**Exercise description:** Retype all of the data. Every line must match exactly.
:: Recorded information ::
Crystal  Case  Theory  Remark  Quadrupole coupling C_Q of ¹¹⁵In [MHz]
amorphous InGaZnO4 quenched at 270 K/ps  In atom (bonded to 5 O; to 4 O without the defect; 2.86 Å from the defect) at interstitial H (charge -1; as a hydroxyl; nearest metals Ga at 2.3 Å, Ga at 2.6 Å, In at 2.9 Å, Ga at 2.9 Å and Zn at 3.0 Å)  HSE06 on r²SCAN geometries  such values missed their lab check, which had only other elements; a learned potential made the glass; metals trap two of the electrons, and in HSE06 such forms are almost never as stable as charge +1; includes a lasting rearrangement of the glass  204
DFT results

Calculations on O_C-Si_C in 4H-carborundum (4H polytype, 0 charge state, C1 symmetry) with PBEsol at r2SCAN's lattice yield an average O–Si bond length over 2 bonds to the defect O of 1.682 Å.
:::
**Solution to this task:**
Crystal  Case  Theory  Remark  Quadrupole coupling C_Q of ¹¹⁵In [MHz]
amorphous InGaZnO4 quenched at 270 K/ps  In atom (bonded to 5 O; to 4 O without the defect; 2.86 Å from the defect) at interstitial H (charge -1; as a hydroxyl; nearest metals Ga at 2.3 Å, Ga at 2.6 Å, In at 2.9 Å, Ga at 2.9 Å and Zn at 3.0 Å)  HSE06 on r²SCAN geometries  such values missed their lab check, which had only other elements; a learned potential made the glass; metals trap two of the electrons, and in HSE06 such forms are almost never as stable as charge +1; includes a lasting rearrangement of the glass  204
DFT results

Calculations on O_C-Si_C in 4H-carborundum (4H polytype, 0 charge state, C1 symmetry) with PBEsol at r2SCAN's lattice yield an average O–Si bond length over 2 bonds to the defect O of 1.682 Å.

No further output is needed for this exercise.